The problem: Reproduce each line of the material that follows, word for word.

Provided material: Begin

First-principles data

AgIn(SeO4)2 [C2/m], (11-2) surface; r²SCAN; γ_surf: 0.5 J/m^2
GaSiTe [R-3m], scheme: MBD-FI, parts: layers; HSE06+TS; HSE06+TS exfoliation energy: 19.3 meV Å⁻²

Provided material: End

Result below:
First-principles data

AgIn(SeO4)2 [C2/m], (11-2) surface; r²SCAN; γ_surf: 0.5 J/m^2
GaSiTe [R-3m], scheme: MBD-FI, parts: layers; HSE06+TS; HSE06+TS exfoliation energy: 19.3 meV Å⁻²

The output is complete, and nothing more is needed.